» TASK DIRECTIONS:
For the material that follows, return exactly the lines from the one with "Cu 3.806 0 17.296" through the one with "Cu 8.881 0 21.43", both ends included.

» TASK MATERIAL:
Relaxed surfaces of SnRhCuS4 (P4122)

Miller indices refer to the conventional cell with roughly a = 7.2 Å, c = 10.1 Å. A slab's termination, or an adsorbate's site, needn't be the most stable one. Unless it was free, the lattice is the bulk crystal's, which may come from another functional.

A (101) slab (16 Cu, 16 Rh, 64 S and 16 Sn atoms), relaxed in r2SCAN:
112
Lattice="12.4294 0 0 0 14.3502 0 0 0 26.0577" pbc="T T F"
Sn 4.118 9.103 7.008
Rh 10.354 12.468 7.385
S 9.372 7.072 8.413
S 9.367 14.202 8.447
S 2.947 0.203 8.632
S 9.585 3.514 8.611
S 12.412 5.146 8.645
Cu 8.298 8.958 8.553
S 12.253 12.431 8.609
Cu 2.086 12.574 8.646
S 6.034 1.887 8.67
S 6.053 5.266 8.706
Cu 2.149 5.414 8.737
S 3.068 7.397 8.686
S 6.104 9.119 8.722
S 9.529 10.83 8.665
S 6.095 12.414 8.744
S 0.099 1.907 8.801
Cu 8.197 1.858 8.799
S 0.112 9.103 8.802
S 3.138 10.665 8.836
S 3.135 3.478 8.866
Sn 8.314 5.276 9.897
Sn 11.438 7.118 9.893
Sn 5.051 0.021 10
Sn 11.442 0.058 10.091
Rh 2.074 1.85 10.111
Rh 5.09 3.597 10.123
Rh 11.444 3.573 10.084
Rh 2.071 9.005 10.147
Rh 11.429 10.758 10.095
Sn 5.221 7.167 10.175
Rh 5.137 10.778 10.176
Sn 8.208 12.556 10.165
S 4.06 1.903 11.432
S 0.989 3.513 11.444
S 10.442 5.296 11.41
S 10.405 9.051 11.407
S 0.984 10.677 11.417
S 1.152 0.092 11.513
S 10.402 1.919 11.481
S 7.071 3.68 11.522
S 1.122 7.288 11.486
S 4.078 9.073 11.452
S 10.447 12.465 11.473
S 4.313 5.272 11.608
S 7.289 7.03 11.636
S 7.03 10.831 11.609
S 4.299 12.452 11.609
S 7.136 14.264 11.68
Cu 8.219 1.866 12.307
Cu 2.108 5.346 12.254
Cu 8.259 9.023 12.334
Cu 2.122 12.478 12.32
Sn 0.04 1.798 13.047
Rh 6.255 5.353 13.005
Sn 12.392 8.973 13.011
Rh 6.178 12.528 13.053
Cu 4.174 1.848 13.724
Cu 10.311 5.303 13.738
Cu 4.214 9.041 13.751
Cu 10.325 12.521 13.804
S 5.403 3.656 14.448
S 8.133 5.277 14.449
S 5.296 7.089 14.378
S 5.144 14.205 14.422
S 11.281 7.267 14.545
S 5.362 10.855 14.535
S 8.12 12.447 14.45
S 11.311 0.113 14.571
S 8.355 1.898 14.606
S 11.449 3.502 14.641
S 1.986 5.29 14.585
S 2.031 9.094 14.577
S 8.373 9.078 14.626
S 11.444 10.688 14.614
S 1.991 12.471 14.648
S 2.028 1.876 14.65
Rh 10.362 1.83 15.91
Rh 7.296 3.603 15.881
Sn 4.225 5.38 15.893
Rh 10.359 9.026 15.947
Rh 7.343 10.772 15.935
Sn 7.211 14.342 15.882
Rh 1.004 3.583 15.963
Sn 0.991 7.233 15.967
Rh 0.989 10.748 15.974
Sn 7.382 7.196 16.058
Sn 4.119 12.451 16.161
Sn 0.995 14.294 16.164
S 9.294 3.49 17.222
S 9.298 10.653 17.191
S 6.328 1.944 17.336
S 12.321 1.927 17.255
S 6.338 5.239 17.314
Cu 4.236 9.033 17.259
S 12.334 9.082 17.256
Cu 10.284 12.589 17.321
S 9.364 0.221 17.371
S 2.904 3.655 17.393
S 0.18 5.256 17.449
Cu 10.346 5.399 17.411
S 9.486 7.378 17.426
S 6.399 9.062 17.388
S 2.848 10.689 17.447
S 0.021 12.321 17.412
S 6.38 12.441 17.351
Cu 4.135 1.783 17.505
S 3.066 7.027 17.611
S 3.06 14.247 17.644
Rh 2.079 5.293 18.672
Sn 8.315 1.928 19.05

A (101) slab (8 Cu, 8 Rh, 32 S and 8 Sn atoms), relaxed in r2SCAN with the first 22 atoms held:
56
Lattice="7.1751 0 0 0 12.4294 0 0 0 25.3736" pbc="T T F"
S 3.656 0.985 11.377
S 5.259 4.061 11.421
S 5.267 10.402 11.441
S 7.049 1.133 11.492
S 1.908 10.461 11.482
S 1.916 4.307 11.595
S 3.519 7.058 11.577
S 0.126 7.216 11.678
Cu 1.853 2.107 12.248
Cu 5.322 8.254 12.345
Sn 5.325 0.002 13.029
Rh 1.839 6.216 13.029
Cu 5.322 4.179 13.713
Cu 1.853 10.326 13.809
S 0.126 5.217 14.38
S 3.519 5.375 14.481
S 1.916 8.125 14.463
S 1.908 1.971 14.575
S 5.267 2.03 14.617
S 5.259 8.372 14.637
S 7.049 11.3 14.566
S 3.656 11.448 14.68
Sn 5.265 4.074 7.005
Rh 1.922 10.405 7.323
Cu 5.41 8.283 8.427
S 0.159 9.423 8.405
Cu 1.781 2.048 8.48
S 3.591 9.536 8.596
S 1.944 12.25 8.594
S 6.984 3.024 8.655
S 1.9 6.102 8.729
S 5.275 6.089 8.677
S 5.271 0.093 8.78
S 3.662 3.143 8.806
Rh 5.334 2.058 10.109
Rh 3.569 5.155 10.142
Sn 1.849 8.262 10.107
Rh 3.605 11.434 10.065
Sn 7.148 11.444 10.081
Sn 0.012 5.153 10.164
Rh 3.568 7.35 15.941
Rh 3.616 1.021 15.983
Sn 7.132 7.267 16.013
Rh 5.32 10.344 15.956
Sn 0.061 0.984 16.115
Sn 1.868 4.146 16.055
Cu 5.476 4.166 17.165
S 3.654 9.306 17.189
Cu 1.69 10.288 17.194
S 5.189 6.309 17.32
S 1.912 6.351 17.339
S 5.273 12.34 17.268
S 2.026 0.017 17.399
S 3.642 2.936 17.364
S 6.923 9.377 17.429
S 0.135 3.055 17.568

A (001) slab (16 Cu, 16 Rh, 64 S and 16 Sn atoms), relaxed in r2SCAN with the first 58 atoms held:
112
Lattice="7.1751 0 0 0 14.3502 0 0 0 34.6385" pbc="T T F"
Cu 1.853 1.853 12.245
Cu 1.853 9.028 12.245
S 5.259 3.656 13.363
S 5.259 10.831 13.363
Sn 0 5.325 13.513
Rh 3.588 5.336 13.513
S 1.908 7.049 13.477
S 5.267 7.049 13.549
Sn 0 12.5 13.513
Rh 3.588 12.511 13.513
S 1.908 14.224 13.477
S 5.267 14.224 13.549
S 1.916 3.656 13.664
S 1.916 10.831 13.664
Cu 5.322 1.853 14.782
Cu 5.322 9.028 14.782
S 3.519 5.259 15.9
S 3.519 12.434 15.9
S 0.126 1.908 16.014
S 0.126 9.083 16.014
Sn 1.85 0 16.051
Rh 1.839 3.588 16.051
S 0.126 5.267 16.087
Sn 1.85 7.175 16.051
Rh 1.839 10.763 16.051
S 0.126 12.442 16.087
S 3.519 1.916 16.201
S 3.519 9.091 16.201
Cu 5.322 5.322 17.319
Cu 5.322 12.497 17.319
S 1.916 3.519 18.437
S 1.916 10.694 18.437
S 1.908 0.126 18.624
S 5.267 0.126 18.552
Rh 3.588 1.839 18.588
Sn 0 1.85 18.588
S 1.908 7.301 18.624
S 5.267 7.301 18.552
Sn 0 9.025 18.588
Rh 3.588 9.014 18.588
S 5.259 3.519 18.739
S 5.259 10.694 18.739
Cu 1.853 5.322 19.857
Cu 1.853 12.497 19.857
S 3.656 1.916 20.974
S 3.656 9.091 20.974
Sn 5.325 0 21.125
Rh 5.336 3.588 21.125
S 7.049 5.267 21.089
Sn 5.325 7.175 21.125
Rh 5.336 10.763 21.125
S 7.049 12.442 21.089
S 7.049 1.908 21.161
S 7.049 9.083 21.161
S 3.656 5.259 21.276
S 3.656 12.434 21.276
Cu 1.853 1.853 22.394
Cu 1.853 9.028 22.394
Cu 4.962 12.588 8.118
S 1.956 3.582 8.234
S 1.895 10.651 8.219
S 1.869 0.191 8.316
S 1.926 7.271 8.346
S 5.224 0.307 8.374
S 5.259 7.394 8.406
Rh 3.532 1.89 8.565
Sn 0.166 1.96 8.622
S 5.274 3.482 8.595
Sn 0.157 8.941 8.627
Rh 3.528 8.982 8.573
S 5.243 10.565 8.588
Cu 1.833 12.555 9.582
Cu 1.835 5.381 9.666
S 3.655 1.914 10.823
S 3.653 9.065 10.838
S 7.053 5.236 10.948
Sn 5.327 7.106 10.932
S 7.042 12.412 10.929
Rh 5.328 3.557 10.992
Rh 5.318 10.726 10.994
Sn 5.33 14.309 10.96
S 7.049 1.888 11.103
S 3.634 5.236 11.116
S 7.044 9.051 11.104
S 3.629 12.416 11.097
S 5.239 3.63 23.538
S 1.887 7.05 23.548
S 5.236 10.806 23.527
S 1.875 14.217 23.52
Rh 3.552 5.322 23.648
Rh 3.554 12.501 23.641
Sn 7.133 5.321 23.668
S 5.241 7.04 23.704
Sn 7.104 12.507 23.719
S 5.231 14.23 23.695
S 1.901 3.64 23.81
S 1.902 10.843 23.809
Cu 5.382 1.839 25.033
Cu 5.38 8.998 24.994
Sn 1.869 0.061 26.009
S 3.382 5.269 26.049
Sn 1.858 7.44 26.014
S 3.491 12.435 26.043
Rh 1.843 3.486 26.078
Rh 1.855 10.753 26.066
S 0.221 12.42 26.236
S 0.166 1.863 26.296
S 0.306 5.249 26.262
S 0.117 9.112 26.317
S 3.51 1.898 26.399
S 3.552 9.135 26.423
Cu 5.408 5.12 26.551

A (100) slab (8 Cu, 8 Rh, 32 S and 8 Sn atoms), relaxed in r2SCAN:
56
Lattice="7.1751 0 0 0 10.1492 0 0 0 28.6902" pbc="T T F"
Sn 5.222 5.074 7.022
S 5.244 7.644 7.178
S 1.984 7.331 7.294
Sn 0.024 7.68 8.794
Rh 3.537 7.713 8.913
S 0.202 0.03 9.011
S 6.965 5.07 9.024
S 3.647 5.239 9.101
S 3.572 9.952 9.157
Cu 1.756 4.172 9.54
Cu 5.439 0.824 9.639
S 5.279 7.46 10.626
S 1.878 7.782 10.624
Rh 5.322 5.113 10.748
Rh 1.867 10.136 10.724
S 1.929 2.398 10.867
S 5.248 2.694 10.869
S 3.663 4.944 12.449
S 7.059 5.125 12.422
Cu 1.863 6.371 12.432
Cu 5.326 8.86 12.422
S 0.117 10.114 12.409
S 3.527 0.157 12.462
Sn 0 2.544 12.522
Rh 3.587 2.551 12.549
S 1.899 2.578 14.247
Sn 1.824 0.008 14.34
S 5.277 2.516 14.255
Sn 5.351 5.082 14.35
S 1.898 7.591 14.435
S 5.276 7.652 14.443
Rh 3.588 7.626 16.141
S 3.648 5.232 16.229
Sn 0 7.619 16.168
S 3.512 10.018 16.241
S 0.117 0.05 16.268
Cu 5.312 1.296 16.258
Cu 1.849 3.785 16.269
S 7.058 5.04 16.281
S 5.246 7.472 17.823
S 1.927 7.769 17.821
Rh 1.853 0.039 17.942
Rh 5.308 5.062 17.966
S 1.896 2.385 18.064
S 5.297 2.707 18.066
Cu 1.736 5.899 19.051
Cu 5.419 9.247 19.15
S 3.603 4.877 19.533
S 3.528 0.165 19.589
S 6.973 5.105 19.679
S 0.211 10.145 19.666
Rh 3.639 2.638 19.777
Sn 7.151 2.605 19.897
S 5.191 2.256 21.396
S 1.931 2.569 21.512
Sn 1.953 -0.001 21.668

A (211) slab (16 Cu, 16 Rh, 64 S and 16 Sn atoms), relaxed in r2SCAN with the first 54 atoms held:
112
Lattice="12.4294 0 0 -4.1454 13.74 0 0 0 27.8983" pbc="T T F"
S 8.388 9.066 11.55
S 7.286 12.522 11.523
S 2.234 8.965 11.602
S 4.187 2.35 11.722
S 10.275 2.371 11.719
S 9.375 5.425 11.729
S 3.301 5.667 11.742
S 0.939 12.494 11.835
Cu 0.034 8.441 11.997
Cu 2.038 1.55 12.148
Rh 5.206 4.403 12.435
Rh 4.143 7.782 12.416
Sn -3.076 11.28 12.431
Sn 6.216 0.966 12.503
Rh -1.062 4.339 12.474
Sn 3.074 11.202 12.479
Cu 8.252 7.11 12.812
Cu 10.393 0.384 12.862
S 7.199 3.245 13.063
S 6.052 6.519 13.099
S -0.102 6.428 13.165
S 5.142 9.829 13.172
S 0.843 3.147 13.285
S -0.941 10.119 13.289
S -1.989 13.369 13.399
S 4.099 13.381 13.381
Sn 2.072 5.279 13.936
Rh -0.001 12.202 14.023
S 4.246 4.069 14.609
S 3.144 7.525 14.582
S 10.521 3.969 14.661
S 5.233 0.428 14.788
S 11.588 0.671 14.801
S 1.988 11.115 14.779
S 8.329 11.094 14.782
S 9.227 7.498 14.894
Cu 8.321 3.444 15.056
Cu 6.18 10.294 15.207
Rh 0.001 2.786 15.475
Sn -1.068 6.205 15.538
Sn 5.212 6.284 15.49
Rh -3.082 13.146 15.495
Rh 3.08 13.083 15.534
Sn -2.072 9.709 15.562
Cu 4.11 2.113 15.871
Cu 2.105 9.127 15.922
S -1.089 11.989 16.123
S 8.185 1.431 16.225
S 1.91 1.523 16.159
S 1 4.833 16.231
S 7.346 5.123 16.349
S 4.985 11.89 16.344
S -0.043 8.385 16.441
S 6.298 8.372 16.458
S -0.661 6.309 7.292
S -1.814 9.758 7.449
Rh -0.198 8.374 7.949
S 10.663 0.199 8.53
S 8.392 7.409 8.531
S 1.971 7.412 8.637
S 1.102 10.345 8.608
S 7.536 10.75 8.716
S 9.275 3.652 8.78
Sn 5.091 2.549 9.266
Sn 10.242 5.921 9.276
Rh 9.394 9.432 9.396
Sn 11.415 2.341 9.536
Rh 2.933 9.292 9.476
Rh 8.31 12.839 9.518
Cu 4.596 13.548 9.55
Cu 6.636 6.7 9.635
S 1.113 1.131 10.008
S -1.127 8.197 10.022
Cu 1.753 5.841 10.135
S 4.027 11.429 10.094
S -2.197 11.54 10.105
Cu 0.031 11.527 10.079
S 7.288 1.38 10.215
S 4.99 8.115 10.212
S 6.301 4.606 10.324
S -0.107 4.662 10.335
Sn 6.207 10.241 10.791
Rh 8.299 3.443 10.963
Sn 10.368 0.26 17.057
Rh 8.269 7.196 17.086
S 11.454 2.5 17.689
S 3.353 9.418 17.743
S 8.456 12.918 17.703
S 10.251 6.115 17.837
S 9.384 9.139 17.834
S 2.236 12.663 17.775
S 4.2 6.132 17.931
Cu 0.26 11.641 17.874
Cu 1.988 5.878 17.956
S 5.046 2.495 18.083
Cu 8.038 10.836 18.254
Cu 9.939 3.965 18.437
Sn 7.229 1.274 18.488
Sn 6.286 4.665 18.534
Rh -1.02 8.103 18.519
Rh 4.203 11.471 18.539
Sn 1.236 1.407 18.643
Rh 5.232 8.222 18.558
S 7.149 6.992 19.208
S 6.162 10.3 19.157
S 5.036 13.537 19.32
S -0.223 10.119 19.405
S 0.729 6.869 19.485
S 8.151 3.346 19.61
Sn 1.942 8.991 19.728
S 4.231 8.536 20.75
S 3.58 10.653 20.749

A (110) slab (12 Cu, 12 Rh, 48 S and 12 Sn atoms), relaxed in r2SCAN:
84
Lattice="10.1492 0 0 0 10.1471 0 0 0 29.3937" pbc="T T F"
Cu 3.806 0 7.964
S 5.044 3.778 8.088
S 2.568 6.369 8.088
S 0.006 3.603 8.338
S 7.606 6.544 8.338
S 7.78 1.103 8.39
S 9.981 9.044 8.39
Rh 10.094 1.224 8.526
S 2.296 1.349 8.459
Sn 2.555 3.92 8.514
Sn 5.056 6.228 8.514
S 5.316 8.798 8.459
Rh 7.667 8.923 8.526
Cu 6.363 2.411 9.579
Cu 1.249 7.736 9.579
S 4.919 1.13 10.839
S 0.153 1.234 10.779
S 7.459 8.914 10.779
S 2.693 9.017 10.839
Rh 2.519 1.248 10.872
Sn 10.103 3.781 10.883
Sn 7.659 6.366 10.883
Rh 5.093 8.899 10.872
S 2.555 3.654 10.98
S 7.548 3.806 11.048
S 0.064 6.341 11.048
S 5.057 6.493 10.98
Cu 8.881 0 12.097
Cu 3.806 5.074 12.3
S 2.496 1.254 13.262
S 5.116 8.893 13.262
Sn 5.078 1.313 13.378
S 7.652 1.438 13.441
S 9.994 3.939 13.447
S 7.768 6.208 13.447
S 10.109 8.709 13.441
Sn 2.534 8.834 13.378
Rh 7.61 3.839 13.452
Rh 0.002 6.308 13.452
S 5.227 3.84 13.579
S 2.385 6.307 13.579
Cu 1.269 2.637 14.697
Cu 6.343 7.51 14.697
S 7.459 3.84 15.815
S 0.153 6.307 15.815
Rh 5.076 3.839 15.942
S 2.693 3.939 15.947
S 4.919 6.208 15.947
Rh 2.535 6.308 15.942
Sn 7.608 1.313 16.016
S 5.034 1.438 15.953
S 2.578 8.709 15.953
Sn 0.004 8.834 16.016
S 0.041 1.254 16.132
S 7.571 8.893 16.132
Cu 8.881 5.074 17.093
Cu 3.806 0 17.296
S 5.139 3.806 18.346
S 2.473 6.341 18.346
S 10.131 3.654 18.414
S 7.63 6.493 18.414
Rh 0.019 1.248 18.522
Sn 2.584 3.781 18.51
Sn 5.028 6.366 18.51
Rh 7.593 8.899 18.522
S 7.767 1.13 18.555
S 2.385 1.234 18.615
S 5.227 8.914 18.615
S 9.994 9.017 18.555
Cu 6.324 2.411 19.815
Cu 1.288 7.736 19.815
Rh 2.593 1.224 20.868
S 0.242 1.349 20.935
Sn 10.131 3.92 20.879
Sn 7.63 6.228 20.879
S 7.37 8.798 20.935
Rh 5.019 8.923 20.868
S 4.907 1.103 21.004
S 2.705 9.044 21.004
S 2.532 3.603 21.056
S 5.08 6.544 21.056
S 7.643 3.778 21.306
S 10.118 6.369 21.306
Cu 8.881 0 21.43

A (210) slab (16 Cu, 16 Rh, 64 S and 16 Sn atoms), relaxed in r2SCAN:
112
Lattice="10.1492 0 0 0 16.044 0 0 0 28.6565" pbc="T T F"
S 7.857 11.458 7.235
S 5.353 13.591 7.961
S 10.017 13.804 8.101
Rh 7.701 13.54 8.158
Sn 0.041 7.852 8.608
Cu 4.407 15.382 8.607
S 2.384 0.09 8.818
S 7.608 7.866 8.824
S 7.805 15.825 8.77
Rh 10.1 15.949 8.911
S 5.006 2.516 9.244
Cu 0.896 12.244 9.272
Sn 7.45 10.307 9.374
S 4.978 10.627 9.425
S 10.115 2.24 9.464
S 0.001 10.281 9.635
Sn 2.516 2.455 9.709
S 2.5 4.93 10.04
Cu 6.319 0.765 10.186
S 7.432 12.798 10.259
Rh 5.099 12.854 10.258
S 2.68 13.04 10.326
Sn 4.991 4.723 10.431
S 7.532 4.984 10.362
Cu 4.212 9.13 10.828
S 4.928 15.148 11.026
Rh 7.586 7.203 11.142
S 10.014 7.303 11.142
S 0.148 15.258 11.052
Rh 2.509 15.268 11.114
S 5.229 7.197 11.247
S 7.76 9.476 11.842
Cu 8.851 13.638 11.848
Sn 10.075 1.611 11.925
Cu 1.32 5.663 11.923
Rh 10.123 9.57 11.907
S 2.528 1.461 11.981
S 7.521 1.572 12.067
S 2.389 9.552 12.055
S 5.103 12.081 12.552
Sn 7.595 4.057 12.743
S 10.091 11.849 12.655
Sn 2.529 12.012 12.664
S 4.999 4.141 12.845
S 0.018 3.973 12.876
S 7.429 6.491 13.393
S 2.485 14.492 13.377
Rh 5.049 6.452 13.515
S 2.668 6.556 13.549
Cu 6.348 10.309 13.451
Sn 5.067 14.471 13.517
S 7.638 14.592 13.587
Cu 3.793 2.361 13.684
S 0.136 8.845 14.165
S 4.903 8.697 14.259
Rh 2.512 8.807 14.296
Rh 7.587 0.819 14.36
S 9.977 0.929 14.397
S 5.211 0.782 14.492
Cu 8.868 7.266 14.973
S 7.743 3.07 15.107
Rh 10.124 3.174 15.141
S 2.564 11.078 15.07
Sn 10.141 11.2 15.14
Cu 1.273 15.362 15.205
S 2.355 3.135 15.264
S 7.56 11.179 15.279
S 10.074 5.485 15.811
S 5.093 5.654 15.78
Sn 2.52 5.569 15.913
Sn 7.604 13.659 15.992
S 5.017 13.822 16.002
S 0.029 13.589 16.104
S 7.464 0.075 16.602
S 2.446 8.054 16.589
Rh 5.048 0.057 16.75
Cu 6.395 3.964 16.733
Sn 5 8.016 16.731
S 7.603 8.165 16.675
S 2.686 0.151 16.815
Cu 3.776 12.032 16.809
S 0.154 2.43 17.41
S 4.939 2.324 17.514
Rh 2.511 2.424 17.514
Rh 7.584 10.403 17.543
S 5.223 10.413 17.604
S 10.003 10.522 17.631
Cu 9.287 0.496 17.828
Sn 10.065 4.904 18.225
S 2.458 4.642 18.295
S 7.754 12.631 18.33
Rh 0.024 12.816 18.399
S 2.357 12.872 18.398
Cu 1.244 8.861 18.47
S 7.574 4.696 18.617
Sn 7.591 7.172 18.947
S 5.076 15.39 19.021
S 5.04 7.386 19.192
S 10.053 15.043 19.231
Sn 2.376 15.363 19.283
S 10.081 7.11 19.413
Cu 5.97 13.426 19.384
Rh 5.025 9.721 19.745
S 2.533 1.761 19.832
S 7.459 9.536 19.839
S 2.73 9.845 19.887
Sn 5.116 1.774 20.049
Cu 9.481 10.288 20.049
Rh 2.626 12.13 20.498
S 4.942 11.867 20.555
S 0.278 12.079 20.695
S 2.782 14.212 21.421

» TASK SOLUTION:
Cu 3.806 0 17.296
S 5.139 3.806 18.346
S 2.473 6.341 18.346
S 10.131 3.654 18.414
S 7.63 6.493 18.414
Rh 0.019 1.248 18.522
Sn 2.584 3.781 18.51
Sn 5.028 6.366 18.51
Rh 7.593 8.899 18.522
S 7.767 1.13 18.555
S 2.385 1.234 18.615
S 5.227 8.914 18.615
S 9.994 9.017 18.555
Cu 6.324 2.411 19.815
Cu 1.288 7.736 19.815
Rh 2.593 1.224 20.868
S 0.242 1.349 20.935
Sn 10.131 3.92 20.879
Sn 7.63 6.228 20.879
S 7.37 8.798 20.935
Rh 5.019 8.923 20.868
S 4.907 1.103 21.004
S 2.705 9.044 21.004
S 2.532 3.603 21.056
S 5.08 6.544 21.056
S 7.643 3.778 21.306
S 10.118 6.369 21.306
Cu 8.881 0 21.43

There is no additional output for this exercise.